TASK OBJECTIVE:
Among the entries below, find the line with "Si -3.076 7.104 19.85", then quote it and each following line up to and including the line with "Si 1.535 9.765 24.903", and nothing else.
○ ○ ○
H -1.538 4.44 15.632
H 1.538 4.44 15.632
H 4.614 4.44 15.632
H 7.69 4.44 15.632
H -3.076 7.104 15.632
H 0 7.104 15.632
H 3.076 7.104 15.632
C -3.076 1.776 16.702
C 0 1.776 16.702
C 3.076 1.776 16.702
C -7.69 4.44 16.702
C -4.614 4.44 16.702
C -1.538 4.44 16.702
C 1.538 4.44 16.702
C 4.614 4.44 16.702
C 7.69 4.44 16.702
C -3.076 7.104 16.702
C 0 7.104 16.702
C 3.076 7.104 16.702
Si 0 0 17.333
Si -4.614 2.664 17.333
Si -1.538 2.664 17.333
Si 1.538 2.664 17.333
Si 4.614 2.664 17.333
Si -6.152 5.328 17.333
Si -3.076 5.328 17.333
Si 0 5.328 17.333
Si 3.076 5.328 17.333
Si 6.152 5.328 17.333
Si -1.538 7.992 17.333
Si 1.538 7.992 17.333
C 0 0 19.227
C -4.614 2.664 19.227
C -1.538 2.664 19.227
C 1.538 2.664 19.227
C 4.614 2.664 19.227
C -6.152 5.328 19.227
C -3.076 5.328 19.227
C 0 5.328 19.227
C 3.076 5.328 19.227
C 6.152 5.328 19.227
C -1.538 7.992 19.227
C 1.538 7.992 19.227
Si -3.076 1.776 19.85
Si 0 1.776 19.85
Si 3.076 1.776 19.85
Si -7.69 4.44 19.85
Si -4.614 4.44 19.85
Si -1.538 4.44 19.85
Si 1.538 4.44 19.85
Si 4.614 4.44 19.85
Si 7.69 4.44 19.85
Si -3.076 7.104 19.85
Si 0 7.104 19.85
Si 3.076 7.104 19.85
C -3.076 1.776 21.738
C 0 1.776 21.738
C 3.076 1.776 21.738
C -7.69 4.44 21.738
C -4.614 4.44 21.738
C -1.538 4.44 21.738
C 1.538 4.44 21.738
C 4.614 4.44 21.738
C 7.69 4.44 21.738
C -3.076 7.104 21.738
C 0 7.104 21.738
C 3.076 7.104 21.738
Si -1.538 0.888 22.369
Si 1.538 0.888 22.369
Si -6.152 3.552 22.369
Si -3.076 3.552 22.369
Si 0 3.552 22.369
Si 3.076 3.552 22.369
Si 6.152 3.552 22.369
Si -4.614 6.216 22.369
Si -1.538 6.216 22.369
Si 1.538 6.216 22.369
Si 4.614 6.216 22.369
Si 0 8.88 22.369
C -1.538 0.888 24.262
C 1.538 0.888 24.262
C -6.152 3.552 24.262
C -3.076 3.552 24.262
C 0 3.552 24.262
C 3.076 3.552 24.262
C 6.152 3.552 24.262
C -4.614 6.216 24.262
C -1.538 6.216 24.262
C 1.538 6.216 24.262
C 4.614 6.216 24.262
C 0 8.88 24.262
Si 0 1.77 24.903
Si -4.628 4.432 24.881
Si -1.538 4.436 24.882
Si 1.531 4.439 24.898
Si 4.617 4.434 24.897
Si 7.691 4.447 24.884
Si -6.156 7.098 24.91
Si -3.068 7.098 24.901
Si 0 7.103 24.884
Si 3.075 7.095 24.892
Si 6.151 7.1 24.902
Si 1.535 9.765 24.903
C -1.551 4.42 26.747
C -0.002 1.757 26.798
C -4.665 4.405 26.771
C 1.507 4.436 26.8
C 4.62 4.406 26.78
C 7.686 4.458 26.754
C -6.163 7.083 26.818
C -3.053 7.07 26.816
C -0.008 7.1 26.755
C 3.066 7.06 26.791
C 6.141 7.091 26.798
C 1.52 9.743 26.792
Si -3.106 5.245 27.328
Si -1.537 2.659 27.441
Si 1.517 2.659 27.401
Si -0.053 5.348 27.415
Si 3.076 5.264 27.381
Si -4.598 7.959 27.441
Si -1.499 8.034 27.363
Si 1.515 7.954 27.432
Si 4.594 7.955 27.366
Si -0.009 10.639 27.424
Si -6.198 5.293 27.469
Si 6.152 5.305 27.451
O -3.257 5.08 28.979
O -0.193 5.397 29.041
O -1.426 8.203 29.001
N -1.505 2.695 29.127
O 1.527 2.711 29.072
O 3.146 5.206 29.052
N 1.547 7.901 29.136
O 4.54 7.925 29.081
O 0.012 10.538 29.09
N -6.254 5.26 29.226
N 6.174 5.299 29.168
N -4.55 7.902 29.15
Sc 2.971 6.902 30.045
Sc 3.086 1.836 30.062
Y -2.522 6.773 30.068
Sc -2.918 1.795 30.162
Sc -4.667 4.422 30.235
Sc 1.4 9.529 30.178
Y -0.069 3.668 30.289
Sc 4.734 4.334 30.295
Sc 7.721 4.557 30.404
O 4.404 6.133 31.387
O -4.549 6.031 31.471
O 3.378 3.278 31.586
O -3.443 3.368 31.586
O 7.386 6.211 31.584
N -2.867 8.573 31.601
O -1.318 5.946 31.821
O 2.918 8.514 31.76
N 0.049 9.375 31.971
O 0.653 2.487 32.159
Sc -4.381 7.586 32.683
Sc 4.554 7.58 32.659
Sc -1.329 7.76 32.723
Sc 2.085 3.463 33.072
Y -0.422 0.851 33.165
Y -2.549 4.653 33.247
Sc 1.416 8.864 33.323
O -2.836 6.831 33.919
O 2.078 5.299 33.983
O -3.62 2.751 34.262
O -0.814 4.191 34.264
N 3.492 2.548 34.365
N -7.807 5.147 34.494
O -0.108 7.944 34.562
Y 0.254 5.732 35.109
O 7.735 5.87 35.16
Sc -6.272 6.049 35.417
Y 3.324 4.512 35.68
Y -3.105 7.894 35.838
Sc -2.91 1.797 35.865
O -4.924 4.638 36.349
Y -0.074 9.744 36.252
N 4.626 6.025 36.825
N 1.413 4.896 36.87
O -2.336 6.27 36.929
O -2.003 3.145 37.122
O 4.412 3.074 37.056
O -7.057 6.025 37.308
N -1.993 9.032 37.465
Sc -3.18 4.628 37.615
Sc -6.216 4.197 37.829
O 1.172 8.647 37.779
Sc 0.037 4.116 38.22
Sc 5.576 4.812 38.206
Sc 2.658 6.034 38.191
Y 3.285 2.161 38.639
Sc -2.077 7.366 38.722
O -4.885 5.176 39.027
O -1.7 5.007 39.141
O 3.19 7.728 39.25
O 3.551 4.481 39.28
O 1.173 2.872 39.395
O 1.03 5.627 39.495
O -3.835 7.622 39.673
Y 0.951 8.145 40.04
N 5.978 5.598 40.229
O -1.02 7.36 40.46
Sc 1.998 4.338 40.746
Sc 0.961 1.371 40.944
Sc 5.022 3.939 40.915
Sc -4.599 5.748 40.924
Sc -1.076 5.454 40.961
Y 4.195 7.138 41.05
N 0.549 10.018 41.26
N 3.086 1.817 41.438
Sc 7.67 5.418 41.623
N -0.667 1.894 41.937
O -5.082 3.928 41.938
O 2.04 7.372 41.883
O 0.537 4.732 42.035
O 3.607 5.049 42.009
O -2.851 5.617 41.999
O 6.273 3.912 42.452
Y 1.972 9.277 42.993
Y -2.546 7.305 43.55
Sc -0.225 3.301 43.562
Sc 1.543 6.014 43.568
Sc 3.044 1.847 43.657
Sc -4.121 4.224 43.765
Sc 4.793 4.679 43.834
N -5.97 5.239 44.447
N 4.715 2.745 44.547
N 1.417 2.56 44.55
N 0 5.298 44.575
O 1.566 7.87 44.65
O -1.724 2.822 44.746
O 4.61 7.948 44.708
O 3.08 5.361 44.751
O 6.261 5.443 44.795
O -3.021 5.498 44.796
O -1.262 8.26 44.823
Si -6.091 5.329 46.197
Si 1.534 2.671 46.251
Si 4.65 2.687 46.292
Si -0.008 5.329 46.27
Si 1.533 7.951 46.305
Si -1.604 2.718 46.352
Si 4.616 7.97 46.352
○ ○ ○
COMPLETED EXERCISE:
Si -3.076 7.104 19.85
Si 0 7.104 19.85
Si 3.076 7.104 19.85
C -3.076 1.776 21.738
C 0 1.776 21.738
C 3.076 1.776 21.738
C -7.69 4.44 21.738
C -4.614 4.44 21.738
C -1.538 4.44 21.738
C 1.538 4.44 21.738
C 4.614 4.44 21.738
C 7.69 4.44 21.738
C -3.076 7.104 21.738
C 0 7.104 21.738
C 3.076 7.104 21.738
Si -1.538 0.888 22.369
Si 1.538 0.888 22.369
Si -6.152 3.552 22.369
Si -3.076 3.552 22.369
Si 0 3.552 22.369
Si 3.076 3.552 22.369
Si 6.152 3.552 22.369
Si -4.614 6.216 22.369
Si -1.538 6.216 22.369
Si 1.538 6.216 22.369
Si 4.614 6.216 22.369
Si 0 8.88 22.369
C -1.538 0.888 24.262
C 1.538 0.888 24.262
C -6.152 3.552 24.262
C -3.076 3.552 24.262
C 0 3.552 24.262
C 3.076 3.552 24.262
C 6.152 3.552 24.262
C -4.614 6.216 24.262
C -1.538 6.216 24.262
C 1.538 6.216 24.262
C 4.614 6.216 24.262
C 0 8.88 24.262
Si 0 1.77 24.903
Si -4.628 4.432 24.881
Si -1.538 4.436 24.882
Si 1.531 4.439 24.898
Si 4.617 4.434 24.897
Si 7.691 4.447 24.884
Si -6.156 7.098 24.91
Si -3.068 7.098 24.901
Si 0 7.103 24.884
Si 3.075 7.095 24.892
Si 6.151 7.1 24.902
Si 1.535 9.765 24.903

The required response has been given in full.